**Your assignment**: Reproduce every entry exactly as written.

**Dataset records**:
O -3.821 13.136 -4.048
O -6.593 13.18 -3.984
O -5.462 5.967 -3.437
Pd -7.352 8.641 -3.041
Pd -0.041 5.838 -2.857
Pd 3.518 5.805 -2.891
Pd -3.43 5.89 -2.926
Pd 3.23 8.745 -2.875
Pd -0.152 8.761 -2.919
Pd -0.068 11.676 -2.862
Pd -3.308 2.914 -2.769
Pd 0.079 2.917 -2.794
Pd -3.536 8.798 -2.807
Pd -7.089 11.654 -2.788
Pd -3.432 11.727 -2.677
O -7.753 7.179 -1.802
O -10.052 13.077 -1.748
O -3.007 4.47 -1.552
O -7.609 10.101 -1.624
O -10.357 10.2 -1.624
O -0.499 10.201 -1.576
O -0.291 4.404 -1.456
O -3.092 7.313 -1.533
O -0.39 7.31 -1.544
O -3.206 10.196 -1.387
Si -8.99 10.155 -0.728
Si -1.69 4.429 -0.574
Si -1.741 7.317 -0.603
Si -1.786 10.216 -0.554
Si -1.364 1.482 -0.312
O -5.402 5.891 -0.224
O -5.402 8.752 -0.196
O -5.403 11.63 -0.198
O -12.391 11.648 -0.13
O -8.975 8.709 0.042
O -8.93 11.608 0.056
O -1.799 3.026 0.206
O -1.721 5.887 0.184
O -1.732 8.741 0.184
Si -5.383 7.296 0.567
Si -5.332 10.192 0.579
Si -12.423 10.356 0.927
O -3.992 7.299 1.43
O -3.924 10.198 1.421
O -4.428 4.361 1.509
O -6.709 7.312 1.532
Pd -3.697 5.794 2.725
Pd -3.399 8.734 2.704
O -7.246 7.287 4.207

O in place of one Pd atom (O49Pd15Si16, charge -4), loosely relaxed in r2SCAN+rVV10:
80
Lattice="-7.0848 5.8406 -5.6854 -7.0848 5.8406 5.6854 7.0848 5.8406 -5.6854" pbc="T T T"
O -0.683 10.333 -7.485
O -2.671 13.157 -7.505
O -3.362 10.245 -7.239
O 3.92 7.324 -7.058
Si -1.897 10.255 -6.463
Si -1.908 7.375 -6.396
O 1.709 8.771 -5.897
O -5.28 11.631 -5.67
O -1.859 5.93 -5.615
O -5.248 8.665 -5.578
O -1.906 8.821 -5.629
O -1.865 11.673 -5.613
O -5.233 14.606 -5.611
O 5.35 5.881 -5.456
Si 1.764 7.334 -5.113
Si 1.696 10.219 -5.123
Si -5.24 10.128 -4.913
Si -5.333 13.129 -4.946
O -7.16 15.886 -4.727
Si -5.443 7.037 -4.646
O 0.176 4.415 -4.256
O 3.164 7.331 -4.26
O 0.416 7.317 -4.178
O -6.94 7.506 -4.158
O 0.35 10.201 -4.188
O -6.786 13.112 -4.167
O 2.826 4.455 -4.087
O -3.853 7.326 -4.074
O -6.622 10.212 -3.988
O -3.858 10.219 -4.008
O -4.033 13.043 -3.956
O -5.591 5.615 -3.526
Pd -7.364 14.718 -3.06
Pd -3.313 5.786 -2.911
Pd 3.527 5.877 -2.898
Pd -0.086 11.677 -2.869
Pd -0.021 5.849 -2.843
Pd 0.043 8.755 -2.816
Pd -7.09 11.717 -2.761
Pd -6.962 8.737 -2.661
Pd -3.372 8.743 -2.734
Pd -3.432 11.631 -2.65
O -10.045 10.282 -1.732
O -10.337 13.169 -1.637
O -7.601 13.279 -1.589
O -2.999 4.347 -1.543
O -0.297 4.35 -1.497
O -3.042 7.2 -1.504
O -0.31 7.286 -1.458
O -0.206 10.218 -1.507
O -2.801 10.183 -1.394
O -7.364 10.289 -1.322
O -7.078 7.36 -1.095
Si -1.68 4.354 -0.606
Si -1.713 7.238 -0.577
Si -8.64 7.304 -0.605
Si -8.858 10.267 -0.608
Si -1.751 1.465 -0.521
Si -1.368 10.169 -0.289
O -5.389 5.782 -0.22
O -5.348 8.851 -0.19
O -12.402 11.699 -0.179
O -5.378 11.734 -0.199
O -8.941 8.779 0.086
O -1.741 2.946 0.198
O -1.69 5.782 0.193
O -1.844 8.624 0.222
Si -5.747 7.312 0.323
Si -5.509 10.276 0.549
Si -12.518 10.38 0.882
O -7.054 7.292 1.389
O -10.818 10.13 1.436
O -4.024 4.377 1.464
O -4.445 7.315 1.517
Pd -3.391 2.946 2.714
Pd -3.709 5.883 2.743
Pd -7.21 8.755 2.787
Pd -3.866 8.777 2.813
Pd -10.567 8.731 2.855
O -7.558 7.31 4.123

**Answer to this exercise**:
O -3.821 13.136 -4.048
O -6.593 13.18 -3.984
O -5.462 5.967 -3.437
Pd -7.352 8.641 -3.041
Pd -0.041 5.838 -2.857
Pd 3.518 5.805 -2.891
Pd -3.43 5.89 -2.926
Pd 3.23 8.745 -2.875
Pd -0.152 8.761 -2.919
Pd -0.068 11.676 -2.862
Pd -3.308 2.914 -2.769
Pd 0.079 2.917 -2.794
Pd -3.536 8.798 -2.807
Pd -7.089 11.654 -2.788
Pd -3.432 11.727 -2.677
O -7.753 7.179 -1.802
O -10.052 13.077 -1.748
O -3.007 4.47 -1.552
O -7.609 10.101 -1.624
O -10.357 10.2 -1.624
O -0.499 10.201 -1.576
O -0.291 4.404 -1.456
O -3.092 7.313 -1.533
O -0.39 7.31 -1.544
O -3.206 10.196 -1.387
Si -8.99 10.155 -0.728
Si -1.69 4.429 -0.574
Si -1.741 7.317 -0.603
Si -1.786 10.216 -0.554
Si -1.364 1.482 -0.312
O -5.402 5.891 -0.224
O -5.402 8.752 -0.196
O -5.403 11.63 -0.198
O -12.391 11.648 -0.13
O -8.975 8.709 0.042
O -8.93 11.608 0.056
O -1.799 3.026 0.206
O -1.721 5.887 0.184
O -1.732 8.741 0.184
Si -5.383 7.296 0.567
Si -5.332 10.192 0.579
Si -12.423 10.356 0.927
O -3.992 7.299 1.43
O -3.924 10.198 1.421
O -4.428 4.361 1.509
O -6.709 7.312 1.532
Pd -3.697 5.794 2.725
Pd -3.399 8.734 2.704
O -7.246 7.287 4.207

O in place of one Pd atom (O49Pd15Si16, charge -4), loosely relaxed in r2SCAN+rVV10:
80
Lattice="-7.0848 5.8406 -5.6854 -7.0848 5.8406 5.6854 7.0848 5.8406 -5.6854" pbc="T T T"
O -0.683 10.333 -7.485
O -2.671 13.157 -7.505
O -3.362 10.245 -7.239
O 3.92 7.324 -7.058
Si -1.897 10.255 -6.463
Si -1.908 7.375 -6.396
O 1.709 8.771 -5.897
O -5.28 11.631 -5.67
O -1.859 5.93 -5.615
O -5.248 8.665 -5.578
O -1.906 8.821 -5.629
O -1.865 11.673 -5.613
O -5.233 14.606 -5.611
O 5.35 5.881 -5.456
Si 1.764 7.334 -5.113
Si 1.696 10.219 -5.123
Si -5.24 10.128 -4.913
Si -5.333 13.129 -4.946
O -7.16 15.886 -4.727
Si -5.443 7.037 -4.646
O 0.176 4.415 -4.256
O 3.164 7.331 -4.26
O 0.416 7.317 -4.178
O -6.94 7.506 -4.158
O 0.35 10.201 -4.188
O -6.786 13.112 -4.167
O 2.826 4.455 -4.087
O -3.853 7.326 -4.074
O -6.622 10.212 -3.988
O -3.858 10.219 -4.008
O -4.033 13.043 -3.956
O -5.591 5.615 -3.526
Pd -7.364 14.718 -3.06
Pd -3.313 5.786 -2.911
Pd 3.527 5.877 -2.898
Pd -0.086 11.677 -2.869
Pd -0.021 5.849 -2.843
Pd 0.043 8.755 -2.816
Pd -7.09 11.717 -2.761
Pd -6.962 8.737 -2.661
Pd -3.372 8.743 -2.734
Pd -3.432 11.631 -2.65
O -10.045 10.282 -1.732
O -10.337 13.169 -1.637
O -7.601 13.279 -1.589
O -2.999 4.347 -1.543
O -0.297 4.35 -1.497
O -3.042 7.2 -1.504
O -0.31 7.286 -1.458
O -0.206 10.218 -1.507
O -2.801 10.183 -1.394
O -7.364 10.289 -1.322
O -7.078 7.36 -1.095
Si -1.68 4.354 -0.606
Si -1.713 7.238 -0.577
Si -8.64 7.304 -0.605
Si -8.858 10.267 -0.608
Si -1.751 1.465 -0.521
Si -1.368 10.169 -0.289
O -5.389 5.782 -0.22
O -5.348 8.851 -0.19
O -12.402 11.699 -0.179
O -5.378 11.734 -0.199
O -8.941 8.779 0.086
O -1.741 2.946 0.198
O -1.69 5.782 0.193
O -1.844 8.624 0.222
Si -5.747 7.312 0.323
Si -5.509 10.276 0.549
Si -12.518 10.38 0.882
O -7.054 7.292 1.389
O -10.818 10.13 1.436
O -4.024 4.377 1.464
O -4.445 7.315 1.517
Pd -3.391 2.946 2.714
Pd -3.709 5.883 2.743
Pd -7.21 8.755 2.787
Pd -3.866 8.777 2.813
Pd -10.567 8.731 2.855
O -7.558 7.31 4.123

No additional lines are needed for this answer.